Restate word for word the lines of the records below, starting at the line that contains "Cu 6.202 1.411 27.435" and ending at the line that contains "Cu 1.325 3.69 35.624", with both of those lines included and nothing else.

Top of Record extracts

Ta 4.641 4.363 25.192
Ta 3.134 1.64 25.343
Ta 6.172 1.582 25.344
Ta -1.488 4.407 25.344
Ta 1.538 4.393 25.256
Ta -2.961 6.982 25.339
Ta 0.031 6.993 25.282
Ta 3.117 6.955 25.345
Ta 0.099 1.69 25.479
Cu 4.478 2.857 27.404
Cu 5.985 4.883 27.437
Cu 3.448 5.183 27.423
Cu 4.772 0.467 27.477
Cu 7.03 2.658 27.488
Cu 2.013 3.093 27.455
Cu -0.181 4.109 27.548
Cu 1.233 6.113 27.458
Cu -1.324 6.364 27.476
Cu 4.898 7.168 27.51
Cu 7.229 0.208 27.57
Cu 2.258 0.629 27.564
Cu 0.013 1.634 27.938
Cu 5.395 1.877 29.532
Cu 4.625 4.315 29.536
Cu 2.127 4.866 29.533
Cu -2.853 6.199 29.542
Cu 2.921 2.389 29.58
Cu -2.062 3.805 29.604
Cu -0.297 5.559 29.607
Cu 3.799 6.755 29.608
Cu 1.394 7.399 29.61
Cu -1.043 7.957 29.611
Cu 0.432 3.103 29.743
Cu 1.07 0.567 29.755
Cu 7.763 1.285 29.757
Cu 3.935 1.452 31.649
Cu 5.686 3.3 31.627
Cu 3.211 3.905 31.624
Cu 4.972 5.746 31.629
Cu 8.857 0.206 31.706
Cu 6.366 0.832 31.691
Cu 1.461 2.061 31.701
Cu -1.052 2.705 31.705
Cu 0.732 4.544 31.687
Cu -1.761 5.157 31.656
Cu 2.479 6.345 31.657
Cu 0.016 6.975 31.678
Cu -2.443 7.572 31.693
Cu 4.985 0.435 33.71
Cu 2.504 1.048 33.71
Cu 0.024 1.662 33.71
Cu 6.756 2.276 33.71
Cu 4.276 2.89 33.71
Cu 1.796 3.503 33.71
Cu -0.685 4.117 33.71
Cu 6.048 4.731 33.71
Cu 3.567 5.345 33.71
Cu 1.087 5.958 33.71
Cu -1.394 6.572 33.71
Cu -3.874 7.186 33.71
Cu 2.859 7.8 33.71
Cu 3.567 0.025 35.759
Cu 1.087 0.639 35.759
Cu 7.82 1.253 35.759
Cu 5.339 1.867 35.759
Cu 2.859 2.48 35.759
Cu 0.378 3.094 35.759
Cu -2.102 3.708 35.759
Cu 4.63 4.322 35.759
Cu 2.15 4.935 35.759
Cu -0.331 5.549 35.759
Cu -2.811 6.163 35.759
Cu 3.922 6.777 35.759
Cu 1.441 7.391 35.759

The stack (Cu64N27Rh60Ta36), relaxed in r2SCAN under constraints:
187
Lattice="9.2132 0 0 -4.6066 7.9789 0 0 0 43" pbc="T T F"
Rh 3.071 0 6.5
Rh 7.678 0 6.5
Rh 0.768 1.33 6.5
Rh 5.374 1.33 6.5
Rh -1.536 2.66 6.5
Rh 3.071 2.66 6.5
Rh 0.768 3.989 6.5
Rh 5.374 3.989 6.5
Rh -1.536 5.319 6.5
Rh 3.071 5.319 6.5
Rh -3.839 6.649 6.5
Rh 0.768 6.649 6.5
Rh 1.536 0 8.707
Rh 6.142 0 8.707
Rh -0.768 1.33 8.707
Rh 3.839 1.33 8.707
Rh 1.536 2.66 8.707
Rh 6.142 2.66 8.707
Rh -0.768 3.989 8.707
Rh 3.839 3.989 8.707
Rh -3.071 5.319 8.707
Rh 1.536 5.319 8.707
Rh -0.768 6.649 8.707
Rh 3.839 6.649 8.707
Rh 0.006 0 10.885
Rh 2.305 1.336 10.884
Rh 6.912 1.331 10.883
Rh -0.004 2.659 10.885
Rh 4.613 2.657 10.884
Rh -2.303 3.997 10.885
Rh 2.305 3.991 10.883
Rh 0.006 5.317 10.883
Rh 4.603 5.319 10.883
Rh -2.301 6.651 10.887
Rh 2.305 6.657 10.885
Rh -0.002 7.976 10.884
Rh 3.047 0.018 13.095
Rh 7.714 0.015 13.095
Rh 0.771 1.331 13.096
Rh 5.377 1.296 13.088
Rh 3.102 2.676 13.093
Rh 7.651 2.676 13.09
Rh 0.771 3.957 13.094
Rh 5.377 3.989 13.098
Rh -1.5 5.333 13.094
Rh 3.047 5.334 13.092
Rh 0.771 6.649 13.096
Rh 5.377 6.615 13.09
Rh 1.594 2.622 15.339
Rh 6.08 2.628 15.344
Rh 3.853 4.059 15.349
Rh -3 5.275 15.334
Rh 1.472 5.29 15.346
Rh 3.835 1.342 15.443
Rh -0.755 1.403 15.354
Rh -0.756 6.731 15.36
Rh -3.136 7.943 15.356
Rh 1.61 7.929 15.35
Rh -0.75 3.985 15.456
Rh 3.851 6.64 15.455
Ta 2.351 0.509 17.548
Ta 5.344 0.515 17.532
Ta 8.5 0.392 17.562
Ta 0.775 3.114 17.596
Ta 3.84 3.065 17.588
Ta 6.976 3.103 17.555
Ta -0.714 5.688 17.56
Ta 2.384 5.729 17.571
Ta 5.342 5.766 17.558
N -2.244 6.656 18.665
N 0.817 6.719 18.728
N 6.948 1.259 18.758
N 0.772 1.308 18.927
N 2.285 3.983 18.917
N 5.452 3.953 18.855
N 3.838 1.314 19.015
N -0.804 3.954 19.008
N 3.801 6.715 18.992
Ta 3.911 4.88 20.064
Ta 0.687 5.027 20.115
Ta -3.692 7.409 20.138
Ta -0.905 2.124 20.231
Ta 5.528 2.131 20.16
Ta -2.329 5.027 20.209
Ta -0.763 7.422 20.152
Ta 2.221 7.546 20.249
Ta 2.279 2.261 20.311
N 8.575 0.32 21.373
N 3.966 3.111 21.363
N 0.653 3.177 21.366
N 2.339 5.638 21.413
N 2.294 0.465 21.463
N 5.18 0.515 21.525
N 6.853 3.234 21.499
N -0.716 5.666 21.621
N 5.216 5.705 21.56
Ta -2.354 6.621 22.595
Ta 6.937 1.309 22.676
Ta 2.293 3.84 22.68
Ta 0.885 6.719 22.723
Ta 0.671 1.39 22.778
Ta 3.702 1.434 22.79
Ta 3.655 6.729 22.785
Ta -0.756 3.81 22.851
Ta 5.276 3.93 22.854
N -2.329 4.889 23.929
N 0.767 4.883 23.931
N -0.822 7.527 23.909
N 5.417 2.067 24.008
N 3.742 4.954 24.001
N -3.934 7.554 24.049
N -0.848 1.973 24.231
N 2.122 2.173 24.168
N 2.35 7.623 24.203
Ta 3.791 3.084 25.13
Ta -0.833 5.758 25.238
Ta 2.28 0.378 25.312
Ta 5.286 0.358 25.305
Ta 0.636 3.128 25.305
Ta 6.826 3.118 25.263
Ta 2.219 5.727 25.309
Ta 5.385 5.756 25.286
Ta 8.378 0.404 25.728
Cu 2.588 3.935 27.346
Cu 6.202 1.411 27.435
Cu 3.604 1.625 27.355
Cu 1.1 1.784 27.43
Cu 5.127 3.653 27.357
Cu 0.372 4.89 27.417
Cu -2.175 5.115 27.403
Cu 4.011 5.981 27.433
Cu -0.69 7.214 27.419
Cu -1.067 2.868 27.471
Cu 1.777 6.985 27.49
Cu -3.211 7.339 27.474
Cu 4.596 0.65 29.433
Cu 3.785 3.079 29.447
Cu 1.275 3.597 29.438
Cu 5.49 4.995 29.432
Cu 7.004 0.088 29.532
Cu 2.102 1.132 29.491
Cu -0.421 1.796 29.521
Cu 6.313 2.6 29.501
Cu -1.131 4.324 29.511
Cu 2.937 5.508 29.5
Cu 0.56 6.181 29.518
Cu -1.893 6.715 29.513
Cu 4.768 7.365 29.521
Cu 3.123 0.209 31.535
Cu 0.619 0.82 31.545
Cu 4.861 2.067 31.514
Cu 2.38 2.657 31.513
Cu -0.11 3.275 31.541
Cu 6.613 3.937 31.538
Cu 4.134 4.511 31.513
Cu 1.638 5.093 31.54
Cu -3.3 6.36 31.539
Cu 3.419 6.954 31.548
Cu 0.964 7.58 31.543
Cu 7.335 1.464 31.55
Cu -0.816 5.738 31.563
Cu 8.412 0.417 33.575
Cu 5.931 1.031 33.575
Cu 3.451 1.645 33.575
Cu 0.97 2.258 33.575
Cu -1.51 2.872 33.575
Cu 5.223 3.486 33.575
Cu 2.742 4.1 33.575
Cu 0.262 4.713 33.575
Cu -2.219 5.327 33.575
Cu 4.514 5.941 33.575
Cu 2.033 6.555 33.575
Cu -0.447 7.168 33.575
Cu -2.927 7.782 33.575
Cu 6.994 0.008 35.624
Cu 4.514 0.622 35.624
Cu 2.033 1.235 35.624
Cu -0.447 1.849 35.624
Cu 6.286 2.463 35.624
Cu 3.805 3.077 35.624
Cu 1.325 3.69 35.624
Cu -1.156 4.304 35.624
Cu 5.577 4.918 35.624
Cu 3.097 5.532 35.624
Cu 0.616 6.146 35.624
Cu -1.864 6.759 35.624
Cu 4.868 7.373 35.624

Bottom of Record extracts

Answer to this problem:
Cu 6.202 1.411 27.435
Cu 3.604 1.625 27.355
Cu 1.1 1.784 27.43
Cu 5.127 3.653 27.357
Cu 0.372 4.89 27.417
Cu -2.175 5.115 27.403
Cu 4.011 5.981 27.433
Cu -0.69 7.214 27.419
Cu -1.067 2.868 27.471
Cu 1.777 6.985 27.49
Cu -3.211 7.339 27.474
Cu 4.596 0.65 29.433
Cu 3.785 3.079 29.447
Cu 1.275 3.597 29.438
Cu 5.49 4.995 29.432
Cu 7.004 0.088 29.532
Cu 2.102 1.132 29.491
Cu -0.421 1.796 29.521
Cu 6.313 2.6 29.501
Cu -1.131 4.324 29.511
Cu 2.937 5.508 29.5
Cu 0.56 6.181 29.518
Cu -1.893 6.715 29.513
Cu 4.768 7.365 29.521
Cu 3.123 0.209 31.535
Cu 0.619 0.82 31.545
Cu 4.861 2.067 31.514
Cu 2.38 2.657 31.513
Cu -0.11 3.275 31.541
Cu 6.613 3.937 31.538
Cu 4.134 4.511 31.513
Cu 1.638 5.093 31.54
Cu -3.3 6.36 31.539
Cu 3.419 6.954 31.548
Cu 0.964 7.58 31.543
Cu 7.335 1.464 31.55
Cu -0.816 5.738 31.563
Cu 8.412 0.417 33.575
Cu 5.931 1.031 33.575
Cu 3.451 1.645 33.575
Cu 0.97 2.258 33.575
Cu -1.51 2.872 33.575
Cu 5.223 3.486 33.575
Cu 2.742 4.1 33.575
Cu 0.262 4.713 33.575
Cu -2.219 5.327 33.575
Cu 4.514 5.941 33.575
Cu 2.033 6.555 33.575
Cu -0.447 7.168 33.575
Cu -2.927 7.782 33.575
Cu 6.994 0.008 35.624
Cu 4.514 0.622 35.624
Cu 2.033 1.235 35.624
Cu -0.447 1.849 35.624
Cu 6.286 2.463 35.624
Cu 3.805 3.077 35.624
Cu 1.325 3.69 35.624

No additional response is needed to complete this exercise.